• **Exercise aim**
Copy out every line of the records where the string "substrate" occurs.

• **Listed entries**
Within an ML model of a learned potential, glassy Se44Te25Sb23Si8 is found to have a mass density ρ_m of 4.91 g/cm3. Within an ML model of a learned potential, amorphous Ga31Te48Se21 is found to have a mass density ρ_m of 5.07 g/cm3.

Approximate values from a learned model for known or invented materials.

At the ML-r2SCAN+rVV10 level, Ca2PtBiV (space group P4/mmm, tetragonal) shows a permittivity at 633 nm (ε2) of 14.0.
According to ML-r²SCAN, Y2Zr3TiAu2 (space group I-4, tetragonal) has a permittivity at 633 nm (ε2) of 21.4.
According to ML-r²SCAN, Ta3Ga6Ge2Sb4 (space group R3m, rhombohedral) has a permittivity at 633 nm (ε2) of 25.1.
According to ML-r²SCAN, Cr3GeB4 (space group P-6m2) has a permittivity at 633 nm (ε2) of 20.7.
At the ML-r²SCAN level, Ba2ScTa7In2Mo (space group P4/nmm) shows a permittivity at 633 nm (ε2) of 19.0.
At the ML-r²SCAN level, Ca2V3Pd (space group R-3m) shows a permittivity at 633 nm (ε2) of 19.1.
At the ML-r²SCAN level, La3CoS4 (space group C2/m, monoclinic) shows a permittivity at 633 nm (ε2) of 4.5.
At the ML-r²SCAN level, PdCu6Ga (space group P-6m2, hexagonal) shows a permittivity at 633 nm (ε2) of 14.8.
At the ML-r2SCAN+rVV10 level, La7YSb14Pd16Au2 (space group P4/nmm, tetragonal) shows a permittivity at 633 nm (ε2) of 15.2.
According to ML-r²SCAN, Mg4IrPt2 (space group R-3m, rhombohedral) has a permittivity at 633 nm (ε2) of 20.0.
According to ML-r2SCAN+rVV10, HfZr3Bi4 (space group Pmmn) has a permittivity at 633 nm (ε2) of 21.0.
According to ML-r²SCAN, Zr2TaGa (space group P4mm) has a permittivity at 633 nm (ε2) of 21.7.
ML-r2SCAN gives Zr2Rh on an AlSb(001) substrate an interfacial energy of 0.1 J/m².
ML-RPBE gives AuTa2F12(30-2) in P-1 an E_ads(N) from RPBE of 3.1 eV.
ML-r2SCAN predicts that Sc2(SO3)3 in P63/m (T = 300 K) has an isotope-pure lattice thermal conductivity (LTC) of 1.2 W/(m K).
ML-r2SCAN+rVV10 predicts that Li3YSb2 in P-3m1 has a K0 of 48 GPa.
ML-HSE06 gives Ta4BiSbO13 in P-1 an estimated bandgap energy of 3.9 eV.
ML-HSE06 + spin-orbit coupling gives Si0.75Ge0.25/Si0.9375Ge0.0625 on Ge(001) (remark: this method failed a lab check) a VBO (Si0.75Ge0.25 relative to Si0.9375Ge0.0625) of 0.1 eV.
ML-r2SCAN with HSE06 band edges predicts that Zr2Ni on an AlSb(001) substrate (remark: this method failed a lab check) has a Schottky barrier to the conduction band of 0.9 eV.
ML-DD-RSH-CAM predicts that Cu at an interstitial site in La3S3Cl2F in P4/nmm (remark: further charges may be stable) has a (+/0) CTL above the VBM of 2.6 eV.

--

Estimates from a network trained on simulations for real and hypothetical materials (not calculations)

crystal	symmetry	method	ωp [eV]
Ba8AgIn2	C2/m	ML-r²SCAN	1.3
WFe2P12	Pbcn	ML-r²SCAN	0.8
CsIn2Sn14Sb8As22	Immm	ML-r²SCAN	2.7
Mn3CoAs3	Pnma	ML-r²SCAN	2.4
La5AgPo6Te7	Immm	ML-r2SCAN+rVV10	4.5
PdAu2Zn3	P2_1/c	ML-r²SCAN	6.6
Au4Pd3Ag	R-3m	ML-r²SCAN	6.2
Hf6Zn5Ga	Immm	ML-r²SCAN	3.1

• **Result of the task**
ML-r2SCAN gives Zr2Rh on an AlSb(001) substrate an interfacial energy of 0.1 J/m².
ML-r2SCAN with HSE06 band edges predicts that Zr2Ni on an AlSb(001) substrate (remark: this method failed a lab check) has a Schottky barrier to the conduction band of 0.9 eV.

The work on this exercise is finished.